■ PROBLEM STATEMENT ■
Write out again, please, the records below from the first line to the line holding "O K-edge XAS peak cross-section (peak 4 of 4): 0.55", inclusive, and nothing else.

■ MATERIAL TO PROCESS ■
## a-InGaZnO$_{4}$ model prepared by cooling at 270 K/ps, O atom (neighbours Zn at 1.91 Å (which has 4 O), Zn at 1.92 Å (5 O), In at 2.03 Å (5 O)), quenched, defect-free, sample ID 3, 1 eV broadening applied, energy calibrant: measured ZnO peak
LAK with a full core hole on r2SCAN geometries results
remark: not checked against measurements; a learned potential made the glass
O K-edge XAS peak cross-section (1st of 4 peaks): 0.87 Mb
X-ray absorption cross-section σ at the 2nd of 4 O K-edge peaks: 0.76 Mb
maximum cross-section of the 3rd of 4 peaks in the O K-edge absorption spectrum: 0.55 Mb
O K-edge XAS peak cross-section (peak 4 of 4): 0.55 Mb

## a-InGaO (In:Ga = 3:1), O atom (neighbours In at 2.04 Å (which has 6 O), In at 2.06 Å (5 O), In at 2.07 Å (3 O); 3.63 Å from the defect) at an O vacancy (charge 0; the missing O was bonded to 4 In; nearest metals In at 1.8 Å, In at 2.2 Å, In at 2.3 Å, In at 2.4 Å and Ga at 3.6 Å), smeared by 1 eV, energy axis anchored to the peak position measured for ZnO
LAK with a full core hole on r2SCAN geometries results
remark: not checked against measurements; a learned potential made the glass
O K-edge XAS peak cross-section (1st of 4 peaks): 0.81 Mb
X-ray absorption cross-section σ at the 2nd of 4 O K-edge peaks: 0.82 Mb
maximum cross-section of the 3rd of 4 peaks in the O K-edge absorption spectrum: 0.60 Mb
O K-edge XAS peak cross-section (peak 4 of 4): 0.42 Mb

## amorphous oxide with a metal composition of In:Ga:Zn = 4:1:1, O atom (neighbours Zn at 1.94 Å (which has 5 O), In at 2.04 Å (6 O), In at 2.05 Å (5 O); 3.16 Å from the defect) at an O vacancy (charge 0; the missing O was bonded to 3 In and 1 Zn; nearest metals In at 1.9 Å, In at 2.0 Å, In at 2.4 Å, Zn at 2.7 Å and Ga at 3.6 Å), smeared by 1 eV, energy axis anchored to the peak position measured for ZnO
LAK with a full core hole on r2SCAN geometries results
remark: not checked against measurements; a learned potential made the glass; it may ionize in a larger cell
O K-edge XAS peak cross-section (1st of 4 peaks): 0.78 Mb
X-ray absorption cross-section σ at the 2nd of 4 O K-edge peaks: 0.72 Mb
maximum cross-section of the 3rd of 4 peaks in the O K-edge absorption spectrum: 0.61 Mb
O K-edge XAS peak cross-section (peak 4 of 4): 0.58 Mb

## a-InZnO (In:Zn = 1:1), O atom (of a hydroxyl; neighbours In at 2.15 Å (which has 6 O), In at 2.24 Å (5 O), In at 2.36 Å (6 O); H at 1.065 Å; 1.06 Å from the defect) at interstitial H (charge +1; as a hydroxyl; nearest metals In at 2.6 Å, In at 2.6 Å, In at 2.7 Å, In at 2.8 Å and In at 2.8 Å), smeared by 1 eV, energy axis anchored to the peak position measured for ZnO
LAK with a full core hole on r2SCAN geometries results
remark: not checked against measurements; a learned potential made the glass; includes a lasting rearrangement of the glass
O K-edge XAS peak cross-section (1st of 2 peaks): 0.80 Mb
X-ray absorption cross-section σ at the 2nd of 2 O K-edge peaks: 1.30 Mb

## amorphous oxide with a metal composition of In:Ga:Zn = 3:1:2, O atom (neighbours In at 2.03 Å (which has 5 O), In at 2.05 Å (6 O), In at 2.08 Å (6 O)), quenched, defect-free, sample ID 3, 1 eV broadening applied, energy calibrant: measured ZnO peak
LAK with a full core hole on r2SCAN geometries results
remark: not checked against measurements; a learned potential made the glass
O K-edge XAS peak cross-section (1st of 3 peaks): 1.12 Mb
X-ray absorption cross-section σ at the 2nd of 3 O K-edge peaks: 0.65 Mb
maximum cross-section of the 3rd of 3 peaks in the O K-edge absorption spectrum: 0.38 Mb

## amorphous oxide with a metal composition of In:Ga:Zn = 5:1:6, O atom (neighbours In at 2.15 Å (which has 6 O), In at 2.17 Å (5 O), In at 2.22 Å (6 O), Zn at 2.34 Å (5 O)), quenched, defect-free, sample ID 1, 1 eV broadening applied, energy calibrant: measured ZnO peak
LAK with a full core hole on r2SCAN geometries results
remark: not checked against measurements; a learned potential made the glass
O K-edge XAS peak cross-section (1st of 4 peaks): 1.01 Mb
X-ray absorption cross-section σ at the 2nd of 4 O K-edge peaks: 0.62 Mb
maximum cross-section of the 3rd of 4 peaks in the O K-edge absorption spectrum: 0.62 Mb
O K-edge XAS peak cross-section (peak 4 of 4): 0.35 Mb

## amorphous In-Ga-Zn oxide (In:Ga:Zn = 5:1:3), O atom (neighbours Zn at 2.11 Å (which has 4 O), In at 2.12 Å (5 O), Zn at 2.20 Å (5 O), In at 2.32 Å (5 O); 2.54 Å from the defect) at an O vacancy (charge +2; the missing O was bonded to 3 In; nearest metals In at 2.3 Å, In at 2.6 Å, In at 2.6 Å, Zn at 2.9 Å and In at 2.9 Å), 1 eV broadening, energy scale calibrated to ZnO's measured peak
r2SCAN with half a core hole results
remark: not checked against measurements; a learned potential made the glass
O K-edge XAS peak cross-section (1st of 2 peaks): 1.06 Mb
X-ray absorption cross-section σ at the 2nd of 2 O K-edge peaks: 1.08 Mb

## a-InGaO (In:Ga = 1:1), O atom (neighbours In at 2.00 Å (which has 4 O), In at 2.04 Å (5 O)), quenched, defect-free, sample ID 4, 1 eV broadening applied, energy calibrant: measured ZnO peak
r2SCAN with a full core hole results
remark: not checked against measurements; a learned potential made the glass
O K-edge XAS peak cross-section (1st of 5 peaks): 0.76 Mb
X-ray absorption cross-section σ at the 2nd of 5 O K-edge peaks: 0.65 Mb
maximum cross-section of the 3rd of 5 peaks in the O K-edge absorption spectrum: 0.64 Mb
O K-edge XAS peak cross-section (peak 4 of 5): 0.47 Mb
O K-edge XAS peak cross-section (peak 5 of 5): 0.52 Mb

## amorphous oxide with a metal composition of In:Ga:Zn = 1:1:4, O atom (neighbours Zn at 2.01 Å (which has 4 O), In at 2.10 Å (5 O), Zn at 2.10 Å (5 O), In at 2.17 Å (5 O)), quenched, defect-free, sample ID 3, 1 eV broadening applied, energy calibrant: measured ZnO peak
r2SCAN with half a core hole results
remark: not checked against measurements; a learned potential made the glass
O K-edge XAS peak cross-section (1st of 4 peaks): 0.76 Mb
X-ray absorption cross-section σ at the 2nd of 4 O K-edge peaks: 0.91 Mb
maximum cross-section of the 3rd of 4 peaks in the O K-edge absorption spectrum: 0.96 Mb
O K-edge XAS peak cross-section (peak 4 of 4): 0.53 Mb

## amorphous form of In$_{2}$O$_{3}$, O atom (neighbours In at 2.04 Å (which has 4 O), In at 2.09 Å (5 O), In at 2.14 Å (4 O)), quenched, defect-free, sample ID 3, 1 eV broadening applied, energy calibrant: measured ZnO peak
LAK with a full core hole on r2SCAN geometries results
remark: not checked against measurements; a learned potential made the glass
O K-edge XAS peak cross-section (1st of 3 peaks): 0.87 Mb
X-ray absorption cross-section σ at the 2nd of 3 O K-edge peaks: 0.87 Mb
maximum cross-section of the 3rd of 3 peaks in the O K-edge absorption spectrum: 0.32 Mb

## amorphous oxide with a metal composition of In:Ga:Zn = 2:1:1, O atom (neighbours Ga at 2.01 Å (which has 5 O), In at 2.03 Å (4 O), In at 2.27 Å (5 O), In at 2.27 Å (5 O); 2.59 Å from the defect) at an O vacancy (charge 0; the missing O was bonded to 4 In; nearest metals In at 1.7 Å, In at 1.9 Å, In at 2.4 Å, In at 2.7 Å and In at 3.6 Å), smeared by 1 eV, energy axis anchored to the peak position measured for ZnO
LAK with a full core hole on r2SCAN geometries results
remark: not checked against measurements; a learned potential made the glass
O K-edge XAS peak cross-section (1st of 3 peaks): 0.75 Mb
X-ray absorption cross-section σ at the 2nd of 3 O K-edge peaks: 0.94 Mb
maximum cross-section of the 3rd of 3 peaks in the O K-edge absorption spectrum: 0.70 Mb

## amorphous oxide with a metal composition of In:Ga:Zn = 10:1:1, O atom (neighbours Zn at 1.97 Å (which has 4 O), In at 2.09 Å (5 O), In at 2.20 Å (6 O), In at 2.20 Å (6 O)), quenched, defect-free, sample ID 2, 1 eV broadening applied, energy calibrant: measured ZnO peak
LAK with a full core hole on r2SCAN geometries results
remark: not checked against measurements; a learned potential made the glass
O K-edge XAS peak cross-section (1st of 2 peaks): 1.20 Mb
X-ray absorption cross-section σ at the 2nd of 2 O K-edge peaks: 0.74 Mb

■ SOLUTION FOR THIS PROBLEM ■
## a-InGaZnO$_{4}$ model prepared by cooling at 270 K/ps, O atom (neighbours Zn at 1.91 Å (which has 4 O), Zn at 1.92 Å (5 O), In at 2.03 Å (5 O)), quenched, defect-free, sample ID 3, 1 eV broadening applied, energy calibrant: measured ZnO peak
LAK with a full core hole on r2SCAN geometries results
remark: not checked against measurements; a learned potential made the glass
O K-edge XAS peak cross-section (1st of 4 peaks): 0.87 Mb
X-ray absorption cross-section σ at the 2nd of 4 O K-edge peaks: 0.76 Mb
maximum cross-section of the 3rd of 4 peaks in the O K-edge absorption spectrum: 0.55 Mb
O K-edge XAS peak cross-section (peak 4 of 4): 0.55 Mb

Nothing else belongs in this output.